▸ Task to carry out: Repeat exactly the lines from the start of the material below up to and including the "level) 2.59 eV" line.

-------- Data section

Formula & Space group & Case & Method & Remark & Surface energy [J/m^2] \\
\hline
Bi2Th & P4/nmm & (100) surface plane, t_film = 6.8 Å & PBEsol & - & 1.04 \\
indium(I) iodide & Cmcm & (001) surface plane, t_film = 14.1 Å & SCAN & doubtful: it includes the strain energy of another functional's geometry & 0.14 \\
AuCdSb & F-43m & (110) surface, 7.1 Å film & PET-OMat-S (machine-learned potential) & - & 0.30 \\
PtNiGe2 & Pmn21 & (100) surface, 7.2 Å film & PBEsol & - & 1.50 \\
* a free-standing (010) film of 7 cation layers cut from polar orthorhombic (Pca21) HfO2, polar axis c, bare: r²SCAN+rVV10 (remark: not checked against measurements; the k-mesh can miss a band edge) electron affinity (from the bulk band edge, face with the higher vacuum level) 2.80 eV, electron affinity (from the bulk band edge, face with the lower vacuum level) 2.59 eV
* freestanding ZrO2 membrane with (101) faces and 8 cation layers, derived from the polar oIII polymorph (Pca2_1), polar axis along c, 1 NH3 adsorbed on each surface per 37 Å² cell: r²SCAN+rVV10 (remark: not checked against measurements; it may have no barrier to the lower form; sensitive to the arrangement of H; only metastable; the k-mesh can miss a band edge) electron affinity (from the bulk band edge, polarization's positive face) 1.72 eV, electron affinity (from the bulk band edge, polarization's negative face) 3.00 eV
* a free-standing (010) film of 6 cation layers cut from antipolar orthorhombic (Pbca) Hf0.5Zr0.5O2, indexed on a 10.0 × 5.2 × 5.1 Å cell, Hf and Zr in alternate planes, with 5 H2O taken up on each face per 51 Å² cell: r²SCAN+rVV10 (remark: not checked against measurements; some molecules are loosely bound and turn easily; sensitive to the arrangement of H; the k-mesh can miss a band edge) electron affinity (from the bulk band edge, face with the higher vacuum level) 1.58 eV, electron affinity (from the bulk band edge, face with the lower vacuum level) 1.38 eV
Simulation summary

WC run on Al2SiTe (space group I-42d) finished: volume = 26.2 A^3/atom
r2SCAN+SOC run on Al2Au4Sr3 (space group C2/m, no. 12), neutral gold self-interstitial, supercell of 27 atoms finished: average DOS within approximately ±0.4 eV of the Fermi level = 0.465 states/eV per atom
r2SCAN meta-GGA run on Nb4Co2Ag (space group Cmmm) finished: density = 9.173 g/cm³, mean nearest-neighbour distance = 2.578 Å, a-axis lattice constant = 5.036 Å, unit-cell parameter b = 8.643 Å, lattice constant c = 4.969 Å, average distance from Co to its 12 nearest neighbors = 2.726 Å
HSEsol run on ordered Sc0.625In0.375N (space group P2/m, no. 10) finished: calculated largest energy gap near the Fermi level = 1.920 eV, calculated HOMO-LUMO gap = 1.920 eV
r2SCAN+D3(BJ) run on Sb2SSe2 (space group R3m), Br substituting for S, 1 in 7 finished: a-axis lattice constant = 4.052 Å
HSE06 hybrid DFT run on V2O5 (space group P-1, no. 2), vanadium-site rhenium (5-fold site), site fraction 1/8 (remark: doubtful: it includes the strain energy of another functional's geometry) finished: substitutional energy = 3.09 eV
HSE06 hybrid DFT run on Rh3BSn(100) slab (space group I4/mcm, no. 140), 8.6 Å thick film (remark: doubtful: it includes the strain energy of another functional's geometry) finished: surface energy σ = 1.69 J m-2
r2SCAN meta-GGA run on Np(100) slab (space group P4/nmm, no. 129), 6.8 Å thick film finished: surface energy σ = 1.90 J m-2
HSE06 hybrid DFT run on Hf3NbCN2 (space group Imm2), neutral Hf vacancy (site 2 of 3), 35-atom cell, from the pure elements (remark: doubtful: it includes the strain energy of another functional's geometry) finished: formation energy E_f = 2.97 eV
rVV10 run on NbIr (space group P4/mmm), (101) surface, 11.4 Å film (remark: doubtful: it includes the strain energy of another functional's geometry) finished: surface energy σ = 2.44 J m-2
MACE-MPA-0 (machine-learned potential) run on AgSc3Mg2 (space group P4/mmm, no. 123) finished: E_f = -0.11 eV per atom
HSE06+D3 run on AlBr3 (space group C2/m, no. 12) finished: a-axis lattice constant = 6.351 Å, unit-cell parameter b = 11.00 Å, lattice constant c = 6.757 Å, density = 3.938 g/cm³, mean nearest-neighbour distance = 2.495 Å, average distance from Al to its 6 nearest neighbors = 2.495 Å [measured: AlBr3 (P21/c): density = 3.29 g/cm³ (single crystal)]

crystal	symmetry	system	theory	result	experimental value
CaCu2Sn intermetallic	Fm-3m	-	DFT (r2SCAN)	magnetic moment per atom 0.00 Bohr magnetons per atom	-
BaGaThTiN3	Cmcm	-	DFT (r2SCAN)	shear modulus 49 GPa; Young's modulus (Y) 124 GPa	-
sodium tantalum niobium oxide (Na2TaNbO6)	R3	-	DFT (r2SCAN)	calculated bandgap 4.78 eV	-
Cu18In9Ga8IrO36	P-3m1	(10-10) face	DFT (r2SCAN)	surface energy 0.66 J m⁻²	-
thallium gold telluride (Tl4Au3Te4)	C2/m	-	r2SCAN+rVV10	magnetic moment per atom 0.00 Bohr magnetons per atom	-
YGeCl	P4/nmm	-	r2SCAN+rVV10	volume 21.1 Å^3/atom	-
γ-CuI	F-43m	-	hybrid DFT (HSE06)	calculated smallest direct gap 2.67 eV	band gap 2.9 eV (298 K, direct)
rubidium yttrium telluride (RbYTe4)	P4/nbm	(110) face	r2SCAN+rVV10	surface energy 0.46 J m⁻²	-
MgAl2GeAs4	I-42m	-	DFT (r2SCAN)	volume 23.7 Å^3/atom	-
Pd3Tl	Pm-3m	(111) surface	DFT (r2SCAN)	work function φ 4.69 eV	-
titanium copper gold silicide (Ti2CuAuSi2)	Pmn21	(103) face	DFT (r2SCAN)	surface energy 1.76 J m⁻²	-
thallium selenide (TlSe2)	I4/mcm	(112) face, slab: large	DFT (r2SCAN)	COOH adsorption energy using the regularized-restored SCAN (r²SCAN) functional -0.36 eV; E_ads(COOH) − E_ads(HCOO) (r2SCAN) 0.08 eV	-
MgZrF6	P21/c	-	DFT (r2SCAN)	calculated bandgap 7.66 eV	-
cadmium selenide (CdSe2)	Pbca	interstitial H atom (H_i)	the study of a defect (r2SCAN+rVV10, against HSE06's band edges)	defect formation energy (DFE) with E_F at the center of the band gap, under defect-favoring growth conditions 1.22 eV	-
ZrW4Al intermetallic	P4/nmm	-	DFT (r2SCAN)	magnetic moment per atom 0.00 Bohr magnetons per atom	-
Li3Ti3V5Co8Si8	R3m	-	DFT (r2SCAN)	shear modulus 119 GPa; Young's modulus (Y) 294 GPa	-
Simulation summary

Within PBEsol, a Sb substitutional on Ge in AgPdSrGe₂ [I-4m2, tetragonal] (1 out of 10) is found to have a near-Fermi-level density of states (DOS, window half-width ≈ 0.4 eV) of 0.424 states/eV per atom.
Within LDA, InY₃S [Cmcm, orthorhombic] is found to have a near-Fermi-level density of states (DOS, window half-width ≈ 0.4 eV) of 0.786 states/eV per atom.
Within PBEsol, WV₁₅ [Cmmm, orthorhombic] is found to have a near-Fermi-level density of states (DOS, window half-width ≈ 0.4 eV) of 1.538 states/eV per atom.
Within MS-PBEl, a substitutional Y dopant in α-Ta (doped with 3.12% yttrium) is found to have a near-Fermi-level density of states (DOS, window half-width ≈ 0.4 eV) of 1.305 states/eV per atom.
Within HSE06, a neutral Ga interstitial in In9GaSn2 [P4/mmm] (24-atom cell) (remark: doubtful: a label or description may not fit the structure that was computed) is found to have a near-Fermi-level density of states (DOS, window half-width ≈ 0.4 eV) of 0.401 states/eV per atom.
A neutral Cu-on-Ag antisite defect (12-fold site) in Cu₂Ag [C2/m, monoclinic] (36-atom simulation cell) was studied in r²SCAN+SOC, where its near-Fermi-level density of states (DOS, window half-width ≈ 0.4 eV) equals 0.295 states/eV per atom.
Zr substituting for Ca in CaLa5 [P4/mmm] (1 in 4) was studied in PBEsol, where its near-Fermi-level density of states (DOS, window half-width ≈ 0.4 eV) equals 1.503 states/eV per atom.
A neutral vacant Cu site (site 3 of 3) in ZnCu₂Sc₃ [P-3m1, trigonal] (36-atom simulation cell) was studied in HSE06, where its near-Fermi-level density of states (DOS, window half-width ≈ 0.4 eV) equals 0.568 states/eV per atom.
A neutral vacant Ag site (next to 10 Ag and 2 Pt) in Ag₇Pt [Fm-3m, cubic] (32-atom simulation cell) was studied in r2SCAN, where its near-Fermi-level density of states (DOS, window half-width ≈ 0.4 eV) equals 0.240 states/eV per atom.
Within r2SCAN, a substitutional As dopant in fcc Pd (1 out of 27) is found to have a near-Fermi-level density of states (DOS, window half-width ≈ 0.4 eV) of 1.497 states/eV per atom.
The neutral C interstitial in Cd₃Zr [Pm-3m, cubic] (32-atom simulation cell) was studied in HSE06, where its near-Fermi-level density of states (DOS, window half-width ≈ 0.4 eV) equals 0.535 states/eV per atom.
A neutral vacant In site (site 5 of 5) in In₅AgNi₂Pd₂ [P3m1, trigonal] (30-atom simulation cell) was studied in r²SCAN+rVV10, where its near-Fermi-level density of states (DOS, window half-width ≈ 0.4 eV) equals 0.483 states/eV per atom.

----------------

▸ Response to this task:
Formula & Space group & Case & Method & Remark & Surface energy [J/m^2] \\
\hline
Bi2Th & P4/nmm & (100) surface plane, t_film = 6.8 Å & PBEsol & - & 1.04 \\
indium(I) iodide & Cmcm & (001) surface plane, t_film = 14.1 Å & SCAN & doubtful: it includes the strain energy of another functional's geometry & 0.14 \\
AuCdSb & F-43m & (110) surface, 7.1 Å film & PET-OMat-S (machine-learned potential) & - & 0.30 \\
PtNiGe2 & Pmn21 & (100) surface, 7.2 Å film & PBEsol & - & 1.50 \\
* a free-standing (010) film of 7 cation layers cut from polar orthorhombic (Pca21) HfO2, polar axis c, bare: r²SCAN+rVV10 (remark: not checked against measurements; the k-mesh can miss a band edge) electron affinity (from the bulk band edge, face with the higher vacuum level) 2.80 eV, electron affinity (from the bulk band edge, face with the lower vacuum level) 2.59 eV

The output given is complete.